Exercise: Print exactly the lines from the line with "Ti₂MoCu(110) slab [P4/mmm], slab" to the last line of the data, please, both included.

Task data:
BaYPt2P2 [P-3m1], neutral P interstitial, 24-atom cell, from the pure elements by PET-OMat-S (machine-learned potential) → formation energy 1.3 eV
UAsTe(100) slab [P4/nmm], slab thickness = 6.1 Å by r²SCAN (remark: doubtful: the cell isn't fully relaxed) → surface energy σ 1.0 J m⁻²
CoNiPtSi3 [Pm] by GGA-PBEsol → ΔE_f -0.6 eV per atom
SnCoGe [F-43m], (110) surface, 14.5 Å film by r²SCAN → mean distance to the closest neighbouring atom 2.514 Å, distance between the top and bottom atomic planes of the slab 12.87 Å, min. internuclear distance 2.397 Å
Ti₂Cu₃Si(10-10) slab [P6₃/mmc], slab thickness = 8.4 Å by HSE (remark: doubtful) → WF 3.9 eV
α-Fe2O3 [R-3c], (11-20) surface, 9.4 Å film by HSEsol → magnetization M 1.8 Bohr magnetons per atom
Ca2Mn2P2N [C2/m] by GGA-PBEsol → density of states within about 0.2 eV of the Fermi energy 0.557 states/eV per atom, Hill-averaged shear modulus G_H 57.59 GPa, Hill-averaged Young's modulus 145.2 GPa, ν (Hill average) 0.260, v_L (polycrystal) 6.523 km/s, transverse elastic wave velocity in the polycrystal 3.714 km/s
Fe₅Ge [P-3m1] by HSE → density of states within about 0.2 eV of the Fermi energy 0.279 states/eV per atom, spin polarization near the Fermi level -19.40 %, highest spin moment of any atom 2.958 μ_B
In₂NP [P3m1], Zr substituting for In (Zr_In) (site 2 of 6), substituted fraction x = 1/18 by N12 (remark: doubtful: it includes the strain energy of another functional's geometry) → substitution energy E_sub -1.6 eV
MgSn₂Sb₂(100) slab [Cmc2₁], slab thickness = 7.1 Å by r²SCAN → density of states within about 0.2 eV of the Fermi energy 0.203 states/eV per atom
Sc2GeSe4 [R3m], neutral Sc vacancy (site 1 of 2), 28-atom cell by r2SCAN+D3(BJ) → average outward breathing displacement of the defect's nearest neighbours 0.086 Å, greatest distance moved by any host atom 0.198 Å
Ga2Al2AsSb3 [P3m1], neutral Sb vacancy (next to 1 Al and 3 Ga), 32-atom cell, from the pure elements by HSE (remark: doubtful: it includes the strain energy of another functional's geometry) → formation energy 3.3 eV
Au₃Ag₂In₂ [C2/m] by BEEF-vdW (remark: doubtful: it includes the strain energy of another functional's geometry) → ΔE_f 0.0 eV per atom
CrIr [Pmma] by r²SCAN → cell volume per atom 13 Å^3/atom
MgZnS2 [Pnma], (010) surface, 3.7 Å film by r2SCAN+D3(BJ)-ATM (remark: doubtful: the cells may differ in a second way, such as a distortion that only some of them made, so their differences needn't come from the stated change) → EA 2.9 eV
La₅In₃O [Fmmm] by HSE → density of states within about 0.4 eV of the Fermi energy 0.648 states/eV per atom
HfRuNiSi₂(100) slab [I-4m2], slab thickness = 3.8 Å by GGA-PBEsol → density of states within about 0.2 eV of the Fermi energy 0.434 states/eV per atom
YTa2Ni9 [R-3m], neutral Ta vacancy, 36-atom cell by GGA-PBEsol → density of states within about 0.4 eV of the Fermi energy 1.071 states/eV per atom
WMo₂S₅Te [Cm], two-dimensional crystal, 1-layer slab by GGA-PBEsol (remark: doubtful) → ionization potential (IP) 5.3 eV
Zr₂Nb₂CN₃ [R3m] by GGA-PBEsol → bulk modulus K 289 GPa
BaCuSn [P-6m2], neutral native Sn interstitial (Snᵢ), calculated in a cell of 24 atoms by r²SCAN → density of states within about 0.4 eV of the Fermi energy 0.557 states/eV per atom
Zn₃S₂Te(10-10) slab [P6₃mc], slab thickness = 10.3 Å by GGA-PBEsol → EA 4.1 eV
Nb₂Cu [I4/mcm] by optB86b-vdW → density of states within about 0.2 eV of the Fermi energy 0.925 states/eV per atom
YPdTl [P31m], Sn substituting for Tl, 1 in 9 by SOGGA → density of states within about 0.4 eV of the Fermi energy 0.599 states/eV per atom
CaPb2Br6, Te substituting for Br (next to 3 Pb) in a sheet, 1 in 18 by r2SCAN+rVV10 → M_tot per cell 1 μ_B, highest spin moment of any atom 0.515 μ_B
LaPd₅P [P4/mmm], Se substituting for P (Se_P), substituted fraction x = 1/4 by GGA-PBEsol → density of states within about 0.4 eV of the Fermi energy 0.372 states/eV per atom
Mn₂Co₃NiAu₂N [Fmm2] by OFR2 → density of states within about 0.4 eV of the Fermi energy 0.647 states/eV per atom, spin polarization near the Fermi level -18.00 %, highest spin moment of any atom 3.207 μ_B
CuGaSn₂O₆ [R3], Bi substituting for Sn (Bi_Sn) (site 2 of 2), substituted fraction x = 1/8 by r²SCAN → unit-cell edge length a 5.352 Å, unit cell dimension c 13.99 Å, mean dopant–neighbour distance over the 6 closest atoms 2.326 Å, volumetric strain based on volume per atom 2.417 %
K₂TeBr₄I₂ [C2/m] by r2SCAN+SOC (remark: doubtful: it includes the strain energy of another functional's geometry) → ΔE_f -1.2 eV per atom
Hf8Co4Sn3Sb [Cm] by r²SCAN → average distance d_avg from Sn to the 9 nearest atoms 2.915 Å, average distance d_avg from Sb to the 9 nearest atoms 2.915 Å
Ti₂MoCu(110) slab [P4/mmm], slab thickness = 6.7 Å by r²SCAN → density of states within about 0.2 eV of the Fermi energy 0.897 states/eV per atom
delafossite CuInO2 [R-3m], Ru substituting for In, 1 in 7 by r²SCAN → calculated largest energy gap near the Fermi level 0.528 eV, calculated gap between the highest occupied and lowest unoccupied levels 0.528 eV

Answer for this exercise:
Ti₂MoCu(110) slab [P4/mmm], slab thickness = 6.7 Å by r²SCAN → density of states within about 0.2 eV of the Fermi energy 0.897 states/eV per atom
delafossite CuInO2 [R-3m], Ru substituting for In, 1 in 7 by r²SCAN → calculated largest energy gap near the Fermi level 0.528 eV, calculated gap between the highest occupied and lowest unoccupied levels 0.528 eV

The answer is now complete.